#### Exercise instructions:
Taking the first line of the listing as the start and the line containing "With ML-estimated r²SCAN+rVV10, we obtain for Pm-3n" as the end, reproduce everything in between exactly, both ends included.

#### Given records:

Estimated by a model fitted to DFT

With ML-estimated r²SCAN+rVV10, we obtain for hexagonal NbN(10-10) deposited on LiZn(100) a work of separation of 1.7 J/m².
With ML-estimated r²SCAN+rVV10, we obtain for R-3 La4Ti3O12(10-14) on P21/m ZrSe3(001) a work of separation of 0.4 J/m².
With ML-estimated r²SCAN+rVV10, we obtain for ZnAl2O4(100) deposited on GaP(100) a work of separation of 2.4 J/m².
With ML-estimated r²SCAN+rVV10, we obtain for the KBr(001)/Sr(111) interface (remark: this method failed a lab check: a work of adhesion's change between two substrates) a work of separation of 0.2 J/m².
Calculations on Nb3Au(110) deposited on VH2(111) with ML-estimated r²SCAN+rVV10 yield a work of separation of 3.7 J/m².
With ML-estimated r²SCAN+rVV10, we obtain for the N-terminated Ti3AlN(111)/Cr(110) interface (remark: this method has passed no lab check, and failed one on pairs that react) a work of separation of 4.1 J/m².
With ML-estimated r²SCAN+rVV10, we obtain for Pm-3n Nb3Au(110) on Fm-3m Cu(110) a work of separation of 4.4 J/m².
With ML-estimated r²SCAN+rVV10, we obtain for Ir3Si(101) deposited on MgSb2O6(001) (remark: this method failed a lab check: work of separation) a work of separation of 2.7 J/m².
Surrogate-model predictions

| Compound | Symmetry | Case | Theory | Remark | Result |
|---|---|---|---|---|---|
| zinc-blende ZnS | F4̄3m, No. 216 | nearest-neighbor Hᵢ–Sr_Zn pair | ML-predicted HSE | - | complex binding energy for (Sr_Zn-Hᵢ)¹⁻ formed from Sr_Zn⁰ + Hᵢ¹⁻ (> 0 is attractive) 0.29 eV |
| wurtzite zinc monoxide | P6₃mc, No. 186 | nearest-neighbor Beᵢ–Li_Zn pair | estimated HSE | - | complex binding energy for (Li_Zn-Beᵢ)¹⁺ formed from Li_Zn¹⁻ + Beᵢ²⁺ (> 0 is attractive) 1.87 eV |
| bixbyite In2O3 | Ia-3 | Al on In's site next to P on O's site | ML-HSE | - | complex binding energy for neutral defects (> 0 is attractive) 0.49 eV |
| BeO | P63mc | Fe migration by the vacancy mechanism, wurtzite, on Be's site, paired with a vacancy of Be, charge -1 | estimated HSE | - | migration barrier 2.14 eV |
| zinc-blende aluminium arsenide | F4̄3m, No. 216 | nearest-neighbor v_As–Mg_Al pair | ML-predicted HSE | - | complex binding energy for neutral defects (> 0 is attractive) 2.49 eV |
| HfO2 | Pca21 | S on O's site next to Ti on Hf's site | surrogate HSE | - | complex binding energy for (S_O-Ti_Hf)⁶⁺ formed from S_O⁶⁺ + Ti_Hf⁰ (> 0 is attractive) 1.49 eV |
| beta-trisilicon tetranitride | - | nearest-neighbor Feᵢ–Te_N pair | surrogate HSE | shallow levels aren't counted | E(1−/2−) - E_VBM 5.75 eV |
| low quartz (silicon(IV) oxide) | - | nearest-neighbor Siᵢ–Zn_Si pair | ML-predicted HSE | shallow levels aren't counted | E(1−/2−) - E_VBM 6.71 eV |
| α-aluminum(III) oxide | R3̄c, No. 167 | nearest-neighbor Ta_Al–Li_Al pair | ML-HSE | shallow levels aren't counted | E_CBM - E(2−/3−) 0.02 eV |
| fluorite-type calcium difluoride | - | diffusion of Ca-site Ni via Ca vacancies, q = -2 | surrogate HSE | - | migration barrier 1.85 eV |
| bulk 2H-tungsten(IV) selenide | - | interstitial As diffusion, q = +1 | estimated r²SCAN | - | migration barrier 1.01 eV |
| rhombohedral yttrium oxide fluoride | - | interstitial Ru diffusion, q = +1 | ML-predicted HSE | - | migration barrier 2.27 eV |
| β-gallium sesquioxide | - | nearest-neighbor Ti_Ga–Sc_Ga pair | ML-estimated HSE | - | complex binding energy for (Sc_Ga-Ti_Ga)⁰ formed from Sc_Ga⁰ + Ti_Ga⁰ (> 0 is attractive) 0.05 eV |
| zinc-blende indium monophosphide | - | interstitial Pt diffusion, q = +2 | ML-predicted HSE | - | migration barrier 1.11 eV |
| rhombohedral lithium metatantalate | - | interstitial Pd diffusion, q = +1 | surrogate r²SCAN | - | migration barrier 1.25 eV |
| tetragonal zirconium(IV) silicate | I4₁/amd, No. 141 | nearest-neighbor S_O–Lu_Si pair | ML-estimated HSE | shallow levels aren't counted | E(3+/1+) - E_VBM 1.51 eV |
| wurtzite aluminium nitride | - | nearest-neighbor I_N–Ge_Al pair | ML-estimated HSE | - | complex binding energy for (Ge_Al-I_N)³⁺ formed from Ge_Al¹⁺ + I_N²⁺ (> 0 is attractive) -1.26 eV |
| 2H-tungsten(IV) sulfide | - | nearest-neighbor P_S–O_S pair | ML-predicted HSE | - | complex binding energy for (O_S-P_S)⁰ formed from O_S⁰ + P_S⁰ (> 0 is attractive) -0.02 eV |
| wurtzite gallium mononitride | P6₃mc, No. 186 | nearest-neighbor Y_Ga–Sr_Ga pair | estimated HSE | shallow levels aren't counted | E(0/1−) - E_VBM 0.71 eV |
| cubic boron monoarsenide | - | nearest-neighbor Cᵢ–Ca_B pair | ML-HSE | shallow levels aren't counted | E(1+/1−) - E_VBM 0.8 eV |
| diamond-cubic elemental silicon | - | diffusion of Si-site B via Si vacancies, q = -2 | estimated r²SCAN | - | migration barrier 2.19 eV |
| rutile SnO2 | P42/mnm | Al on Sn's site next to interstitial Ni | ML-predicted HSE | - | complex binding energy for neutral defects (> 0 is attractive) 2.81 eV |
| rutile titanium(IV) oxide | P4₂/mnm, No. 136 | nearest-neighbor Si_Ti–N_O pair | estimated HSE | shallow levels aren't counted | E(7+/5+) - E_VBM 0.65 eV |
| cubic scandium sesquioxide | - | nearest-neighbor v_Sc–Te_O pair | surrogate HSE | - | complex binding energy for (Te_O-v_Sc)³⁺ formed from Te_O²⁺ + v_Sc¹⁺ (> 0 is attractive) 6.29 eV |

Machine-learning estimates, not calculations

α-GaN, first-neighbour pair formed by one Be atom in an interstitial position and N at an interstitial site; ML-estimated HSE06 (remark: shallow levels aren't counted); +2/+1 level, VBM-referenced 0.95 eV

#### Solution to this task:
Estimated by a model fitted to DFT

With ML-estimated r²SCAN+rVV10, we obtain for hexagonal NbN(10-10) deposited on LiZn(100) a work of separation of 1.7 J/m².
With ML-estimated r²SCAN+rVV10, we obtain for R-3 La4Ti3O12(10-14) on P21/m ZrSe3(001) a work of separation of 0.4 J/m².
With ML-estimated r²SCAN+rVV10, we obtain for ZnAl2O4(100) deposited on GaP(100) a work of separation of 2.4 J/m².
With ML-estimated r²SCAN+rVV10, we obtain for the KBr(001)/Sr(111) interface (remark: this method failed a lab check: a work of adhesion's change between two substrates) a work of separation of 0.2 J/m².
Calculations on Nb3Au(110) deposited on VH2(111) with ML-estimated r²SCAN+rVV10 yield a work of separation of 3.7 J/m².
With ML-estimated r²SCAN+rVV10, we obtain for the N-terminated Ti3AlN(111)/Cr(110) interface (remark: this method has passed no lab check, and failed one on pairs that react) a work of separation of 4.1 J/m².
With ML-estimated r²SCAN+rVV10, we obtain for Pm-3n Nb3Au(110) on Fm-3m Cu(110) a work of separation of 4.4 J/m².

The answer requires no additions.